== Requirement ==
Each line below from the one containing "## cubic FeGa (Pm-3m)" through the one containing "Debye temperature derived" should be output exactly as it stands, and no other line should appear.

== Provided information ==

DFT results

## hexagonal Sc4InAl (P-6m2)
MACE-MPA-0 (machine-learned potential) results
lowest optical phonon frequency at Γ (imaginary shown as negative): 82.28 cm⁻¹

## orthorhombic GeC (germanium carbide) (Iba2)
r2SCAN+rVV10+SOC results
mean atomic volume: 11.5 Å3/atom

## monoclinic BaAg2SnS2Se2 (C2), -2% biaxial strain in the (001) plane
HSE06 results
longest center-to-vertex distance in the Ag coordination polyhedron: 3.223 angstrom
out-of-plane strain ε⊥ for the (001) orientation: 1.654 %

## tetragonal Hf2Ge (I4/mcm), +0.5% uniaxial strain along [110]
r2SCAN+SOC results
DOS within ~0.2 eV of EF: 0.323 states/eV per atom
energy difference ΔE with respect to the unstrained lattice: 0.336 meV per atom
uniaxial stress (tension positive): 1.111 GPa

## cubic FeGa (Pm-3m)
mTASK results
DOS within ~0.2 eV of EF: 0.834 states/eV per atom
⟨vF⟩: 4.106 10⁵ m/s
spin polarization near the Fermi level: -78.97 %
largest local magnetic moment (spin contribution): 2.664 μ_B

## trigonal InGeO3 (P-31m)
MACE-MPA-0 (machine-learned potential) results
single-crystal elastic constant C44: 39.93 GPa
νH: 0.298
isotropic aggregate VP: 5.579 km s⁻¹
transverse elastic wave velocity in the polycrystal: 2.990 km s⁻¹
Debye temperature derived from elastic moduli: 401.6 K

## Cd5SSeTe3 (R3m)
DD-r2SCANH results
theoretical Eg: 1.30 eV

## trigonal VWSe3Te (P3m1)
r2SCAN+D3(BJ) results
remark: without LO-TO splitting
ω_max(Γ): 351 cm⁻¹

== Answer to the exercise ==
## cubic FeGa (Pm-3m)
mTASK results
DOS within ~0.2 eV of EF: 0.834 states/eV per atom
⟨vF⟩: 4.106 10⁵ m/s
spin polarization near the Fermi level: -78.97 %
largest local magnetic moment (spin contribution): 2.664 μ_B

## trigonal InGeO3 (P-31m)
MACE-MPA-0 (machine-learned potential) results
single-crystal elastic constant C44: 39.93 GPa
νH: 0.298
isotropic aggregate VP: 5.579 km s⁻¹
transverse elastic wave velocity in the polycrystal: 2.990 km s⁻¹
Debye temperature derived from elastic moduli: 401.6 K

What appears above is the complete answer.